§ **Action item**
The lines from the start of the data through the line with "3.4 g/cc \\" are to be returned verbatim; all later lines are to be omitted.

§ **Exercise materials**
compound & space group & case & theory & remark & result \\
\hline
CaMg$_2$Bi$_2$(10-11)/GaGeTe(0001) heterojunction & - & - & ML-r²SCAN+rVV10 with HSE06 band edges & - & valence band offset E$_v$(CaMg$_2$Bi$_2$) − E$_v$(GaGeTe) 1.2 eV \\
melt-quenched amorphous germanium-antimony-tellurium-sulfur (4 at.% Ge, 51 at.% Sb, 26 at.% Te and 19 at.% S) & - & - & ML-r2SCAN meta-GGA & a learned potential made the glass & dielectric constant κ (static) 38 \\
rhombohedral Sc$_9$O$_3$N$_7$ & R3m & - & ML-r2SCAN meta-GGA & - & bulk modulus B 189 GPa \\
melt-quenched amorphous Si$_{17.9}$Sr$_{15.2}$Al$_{3.5}$Ti$_{2.3}$O$_{61}$ & - & - & an ML model of a learned potential & - & mass density (ρ) 3.4 g/cc \\
melt-quenched amorphous silicon-antimony-tellurium (8 at.% Si, 32 at.% Sb and 60 at.% Te) & - & - & ML-r²SCAN+D3 & a learned potential made the glass & estimated band gap excluding tail states 1.1 eV \\
a-SiO$_2$/a-HfO$_2$ (oxide layer: 75% Zr + 25% Ge) & - & - & ML-r2SCAN meta-GGA & a learned potential made the glass; this method failed a lab check; the HfO2 is largely crystalline & threshold voltage shift -0.09 V \\
tetragonal HfV$_2$Zn$_4$WO$_{12}$ & P4/nmm & - & ML-r²SCAN+U & - & electron band mass 3 m0 \\
triclinic Sn$_3$O$_4$F$_4$ & P-1 & - & ML-r²SCAN and HSE06 & - & high-frequency dielectric constant ε$_∞$ 3.0 \\
two-layer CaTiSe$_3$ & - & - & ML-r²SCAN+rVV10 & this method failed a lab check & interlayer separation energy 0.33 J/m^2 \\
NiSi$_2$(111)/InS(010) contact & - & - & ML-r²SCAN+rVV10 with HSE06 band edges & this method failed a lab check & n-type Schottky barrier 0.9 eV \\
hexagonal Tc$_7$CN$_2$ & P-6m2 & - & ML-r2SCAN meta-GGA & - & bulk modulus B 359 GPa \\
orthorhombic Li$_3$InBi$_2$ & Fddd & (130) surface & ML-RPBE & - & DFT-RPBE adsorption energy E$_{ads}$ of N 0.9 eV \\
rhombohedral Sr$_2$CuO$_2$Br & R-3m & point defect H$_\text{i}$, in the growth regime where the defect forms most readily & ML-r²SCAN with HSE06 band edges & further charges may be stable & defect formation energy at mid-gap 1.8 eV \\
monoclinic C$_6$H$_3$KAs$_2$O$_4$ & Cc & - & ML-r²SCAN and r²SCAN+rVV10 & - & high-frequency dielectric constant ε$_∞$ 3.0 \\
Na2Ta4O11 & R-3c & (10-11) surface & ML-r2SCAN meta-GGA & - & surface energy per unit area 1.2 J/m^2 \\
tetragonal ordered Cd$_{0.5}$Zn$_{0.5}$I$_2$ & I4$_1$cd & (100) surface & ML-r2SCAN meta-GGA & - & valence band maximum below the vacuum level 6.4 eV \\
amorphous S14As29Te57 & - & - & an ML model of a learned potential & - & mass density (ρ) 5.1 g/cc \\
melt-quenched amorphous lanthanum-carbon-nitrogen (63 at.% La, 14 at.% C and 23 at.% N, 2.972 g/cc) & - & - & ML-r2SCAN meta-GGA & a learned potential made the glass & dielectric constant κ (static) 19 \\
GdGa5 & Cmmm & (001) surface & ML-RPBE & - & DFT-RPBE CO adsorption energy -0.5 eV \\
Cu2MoS4 & P-42m & P on S's site & ML-HSE06 hybrid DFT & further charges may be stable & (-/0) charge transition level above the VBM 1.1 eV \\
monolayer ZrS$_2$ on a Cd(10-10) electrode & - & - & ML-r²SCAN+rVV10 & - & ideal work of separation (unrelaxed) 0.5 J/m^2 \\
In0.75Ga0.25As/In0.375Al0.125Ga0.5As on GaAs(001) & - & - & ML-HSE06+SOC & this method failed a lab check & conduction band offset E$_c$(In$_{0.375}$Al$_{0.125}$Ga$_{0.5}$As) − E$_c$(In$_{0.75}$Ga$_{0.25}$As) 0.4 eV \\
amorphous Si53Al41B6 oxynitride with 12% N & - & - & ML-r2SCAN meta-GGA & a learned potential made the glass & dielectric constant κ (static) 5.9 \\
orthorhombic MnNiGe & Pmc2$_1$ & Mn and Ni on each other's sites, charge: 0 & ML-r2SCAN meta-GGA & - & formation energy of a close antisite pair 0.8 eV \\
NbRu(101)/NbS$_4$(010) [C2/c] contact & - & - & ML-r²SCAN+rVV10 with HSE06 band edges & this method failed a lab check & n-type Schottky barrier 0.9 eV \\
melt-quenched amorphous Al$_{25.3}$Zr$_{12.4}$Y$_{4.9}$La$_{1.8}$O$_{21.7}$N$_{34}$ & - & - & ML-r²SCAN+rVV10 & a learned potential made the glass & Young's modulus 155 GPa \\
melt-quenched amorphous Al$_{15.2}$Si$_{10.1}$La$_{6.1}$Ta$_{4.7}$O$_{63.9}$ & - & - & an ML model of a learned potential & - & mass density (ρ) 4.1 g/cc \\
cubic CuLaIrIn & F-43m & - & ML-r2SCAN meta-GGA & - & estimated energy gap 0.0 eV \\
monoclinic GaAsSe$_3$ & C2/m & - & ML-r2SCAN meta-GGA & - & clamped-ion permittivity ε$_∞$ computed with the r2SCAN functional 8.0 \\
amorphous Al47Ta41As12 oxide & - & - & ML-r2SCAN meta-GGA & a learned potential made the glass & formation energy E$_f$ -2.9 eV atom⁻¹ \\
hexagonal CaGd$_9$DyZnCo & P6$_3$/mmc & - & ML-r2SCAN meta-GGA & - & bulk modulus B 37 GPa \\
Sr5TaRh4 & P4/mmm & - & ML-r2SCAN meta-GGA & - & bulk modulus B 44 GPa \\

Q: What does ML-r²SCAN with HSE06 band edges give for Ni replacing N in Ge1 N6 Sr7 [Pbcn, no. 60] (remark: further charges may be stable)?
A: The donor level (0/1+) above Ev is 1.10 eV.

Task: estimate the ML-DD-RSH-CAM result for a Ga-on-Al antisite in Al4 Ga6 O15 [R3, no. 146] (remark: further charges may be stable).
Answer: donor level (0/1+) above Ev 1.71 eV

Q: What does ML-DFT-HSE06 give for a Ca interstitial in Ca1 O8 Zn7 [P3m1, no. 156] (remark: further charges may be stable)?
A: The donor level (0/1+) above Ev is 2.75 eV.

Task: estimate the ML-r²SCAN with HSE06 band edges result for Cl replacing O in Bi1 O4 V1 [I41/amd, no. 141] (remark: further charges may be stable).
Answer: donor level (0/1+) above Ev 2.59 eV

Task: estimate the ML-r²SCAN with HSE06 band edges result for a K interstitial in K4 O4 Si1 [P42/n, no. 86] (remark: further charges may be stable).
Answer: donor level (0/1+) above Ev 4.52 eV

Task: estimate the ML-DFT-HSE06 result for I replacing Te in Cs3 Te3 Y1 [C2/m, no. 12] (remark: further charges may be stable).
Answer: donor level (0/1+) above Ev 2.53 eV

Task: estimate the ML-r²SCAN with HSE06 band edges result for a vacancy on the Nb sublattice in Ba4 Nb2 O12 Te1 [R3m, no. 160] (remark: further charges may be stable).
Answer: donor level (0/1+) above Ev 0.72 eV

Task: estimate the ML-DD-RSH-CAM result for Si on Al's site in Sr3Al2As4 [C2/c] (remark: further charges may be stable).
Answer: donor level (0/1+) above Ev 1.59 eV

Q: What does ML-r²SCAN with HSE06 band edges give for a H interstitial defect in Ba1 O4 W1 [P21/c, no. 14] (remark: further charges may be stable)?
A: The donor level (0/1+) above Ev is 3.89 eV.

Q: What does ML-DD-RSH-CAM give for Pb replacing Tl in Na1 O2 Tl1 [R-3m, no. 166] (remark: further charges may be stable)?
A: The donor level (0/1+) above Ev is 2.63 eV.

Q: What does ML-DFT-HSE06 give for a Zr interstitial in N4 Zr3 [Fd-3m, no. 227] (remark: further charges may be stable)?
A: The donor level (0/1+) above Ev is 1.70 eV.

Q: What does ML-DD-RSH-CAM give for Sm replacing Hg in Hg3 Mg1 S4 [P-43m, no. 215] (remark: further charges may be stable; 4f levels left out)?
A: The donor level (0/1+) above Ev is 1.73 eV.

Q: What does ML-DD-RSH-CAM give for a vacancy on the N sublattice in Al1 Ga1 N2 [I-42d, no. 122] (remark: further charges may be stable)?
A: The donor level (0/1+) above Ev is 4.11 eV.

Task: estimate the ML-DFT-HSE06 result for Al replacing Mg in hexagonal Mg3BN3 (remark: further charges may be stable).
Answer: donor level (0/1+) above Ev 2.42 eV

Q: What does ML-DD-RSH-CAM give for O vacancy in YCrSbO6 [Cc] (remark: further charges may be stable)?
A: The donor level (0/1+) above Ev is 2.84 eV.

Q: What does ML-r²SCAN with HSE06 band edges give for interstitial O in Zr3TiO8 [I-42m] (remark: further charges may be stable)?
A: The donor level (0/1+) above Ev is 1.19 eV.

Task: estimate the ML-r²SCAN with HSE06 band edges result for Al on Mg's site in Mg2InPN4 [Pmn21] (remark: further charges may be stable).
Answer: donor level (0/1+) above Ev 3.16 eV

Q: What does ML-r²SCAN with HSE06 band edges give for Ge replacing P in P10 Si7 Sr1 [P1, no. 1] (remark: further charges may be stable)?
A: The donor level (0/1+) above Ev is 0.53 eV.

Task: estimate the ML-DFT-HSE06 result for Br replacing S in B1 S2 [P21/c, no. 14] (remark: further charges may be stable).
Answer: donor level (0/1+) above Ev 1.10 eV

Q: What does ML-DFT-HSE06 give for Se replacing As in As2 O5 [Pnma, no. 62] (remark: further charges may be stable)?
A: The donor level (0/1+) above Ev is 2.92 eV.

Task: estimate the ML-DFT-HSE06 result for Cl on S's site in Sc2Co3Ge3S12 [P42/mnm] (remark: further charges may be stable).
Answer: donor level (0/1+) above Ev 1.57 eV

Q: What does ML-DFT-HSE06 give for Sb replacing Ge in Ge1 O2 [P21/c, no. 14] (remark: further charges may be stable)?
A: The donor level (0/1+) above Ev is 3.83 eV.

Task: estimate the ML-r²SCAN with HSE06 band edges result for Cl on O's site in Y2SiO5 [P21/c] (remark: further charges may be stable).
Answer: donor level (0/1+) above Ev 5.56 eV

Q: What does ML-DD-RSH-CAM give for I replacing Te in Ge1 Te6 Ti1 [C2/m, no. 12] (remark: further charges may be stable)?
A: The donor level (0/1+) above Ev is 0.53 eV.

§ **Exercise result**
compound & space group & case & theory & remark & result \\
\hline
CaMg$_2$Bi$_2$(10-11)/GaGeTe(0001) heterojunction & - & - & ML-r²SCAN+rVV10 with HSE06 band edges & - & valence band offset E$_v$(CaMg$_2$Bi$_2$) − E$_v$(GaGeTe) 1.2 eV \\
melt-quenched amorphous germanium-antimony-tellurium-sulfur (4 at.% Ge, 51 at.% Sb, 26 at.% Te and 19 at.% S) & - & - & ML-r2SCAN meta-GGA & a learned potential made the glass & dielectric constant κ (static) 38 \\
rhombohedral Sc$_9$O$_3$N$_7$ & R3m & - & ML-r2SCAN meta-GGA & - & bulk modulus B 189 GPa \\
melt-quenched amorphous Si$_{17.9}$Sr$_{15.2}$Al$_{3.5}$Ti$_{2.3}$O$_{61}$ & - & - & an ML model of a learned potential & - & mass density (ρ) 3.4 g/cc \\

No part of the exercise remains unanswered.